| WHAT THIS TASK INVOLVES |
Below are entries. Reproduce exactly the lines between the line holding "Task: estimate the ML-DFT (r2SCAN) result for Sr2TaO(PO4)2F" and the line holding "A: The ionic permittivity is 3.57.", inclusive, and only those.

[[ RECORDS TO USE, beginning ]]

Task: estimate the ML-r²SCAN and r²SCAN+rVV10 result for Hg1 Mg1 Te2 (space group Cm).
Answer: ionic permittivity 5.0

Q: What does ML-DFT (r2SCAN) give for CH3KO4S (space group P21/c)?
A: The ionic permittivity is 2.57.

Task: estimate the ML-DFT (r2SCAN) result for O3 Sn1 Zr1 (space group Pbam).
Answer: ionic permittivity 58

Task: estimate the ML-r²SCAN and r²SCAN+rVV10 result for Cs1 F1 S3 (space group P21/c).
Answer: ionic permittivity 2.20

Q: What does ML-r²SCAN and HSE06 give for Cu2 Ge1 Ni4 O11 Sc2 (space group P21)?
A: The ionic permittivity is 7.4.

Q: What does ML-r²SCAN+U and HSE06 give for NASICON-type magnesium titanium phosphate?
A: The ionic permittivity is 8.0.

Q: What does ML-PBEsol+U give for Ca1 Ir1 O6 Sr3 (space group R-3c)?
A: The ionic permittivity is 9.4.

Q: What does ML-r²SCAN and r²SCAN+rVV10 give for Hf1 Rb4 Te4 (space group I-42m)?
A: The ionic permittivity is 2.27.

Task: estimate the ML-PBEsol+U result for Ba3 Ca1 Ir1 O6 (space group R-3c).
Answer: ionic permittivity 10.8

Task: estimate the ML-DFT (r2SCAN) result for Ga1 Na1 O8 Rh4 (space group F-43m).
Answer: ionic permittivity 3.10

Q: What does ML-DFT (r2SCAN) give for Ba5V3O12Cl (barium chlorovanadate) (space group P63/m)?
A: The ionic permittivity is 7.7.

Task: estimate the ML-DFT (r2SCAN) result for Ge1 In6 S12 Zn1 (space group Cm).
Answer: ionic permittivity 7.2

Task: estimate the ML-r²SCAN and r²SCAN+rVV10 result for SnLaCuSe2S (space group Cmcm).
Answer: ionic permittivity 31.0

Task: estimate the ML-r²SCAN+U and HSE06 result for Sr2ScWO6 (space group R-3).
Answer: ionic permittivity 23.7

Task: estimate the ML-r²SCAN and HSE06 result for Cu2 Ga2 O8 W1 (space group C2/m).
Answer: ionic permittivity 12.4

Q: What does ML-DFT (r2SCAN) give for Ca4TbO(BO3)3 (space group Cm)?
A: The ionic permittivity is 7.6.

Q: What does ML-DFT (r2SCAN) give for B1 O6 Tm3 (space group Cmc21)?
A: The ionic permittivity is 9.3.

Task: estimate the ML-DFT (r2SCAN) result for Sr2TaO(PO4)2F (space group P21).
Answer: ionic permittivity 6.7

Q: What does ML-r²SCAN and r²SCAN+rVV10 give for Ba1 P2 S6 (space group P6/m)?
A: The ionic permittivity is 3.57.

Task: estimate the ML-DFT (r2SCAN) result for Sr2Cr2Bi3PO12 (space group P-1).
Answer: ionic permittivity 18.9

Q: What does ML-r²SCAN and r²SCAN+rVV10 give for In2 S5 Sr1 Te1 (space group Immm)?
A: The ionic permittivity is 17.7.

Q: What does ML-DFT (r2SCAN) give for Ba1 F2 O3 W1 (space group P21/c)?
A: The ionic permittivity is 10.3.

Task: estimate the ML-r²SCAN and r²SCAN+rVV10 result for Ba2 Se4 Ti1 (space group Pnma).
Answer: ionic permittivity 9.8

Task: estimate the ML-DFT (r2SCAN) result for Cu1 S7 Sn1 Tb3 (space group P63).
Answer: ionic permittivity 8.0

[[ RECORDS TO USE, end ]]

| EXERCISE OUTPUT |
Task: estimate the ML-DFT (r2SCAN) result for Sr2TaO(PO4)2F (space group P21).
Answer: ionic permittivity 6.7

Q: What does ML-r²SCAN and r²SCAN+rVV10 give for Ba1 P2 S6 (space group P6/m)?
A: The ionic permittivity is 3.57.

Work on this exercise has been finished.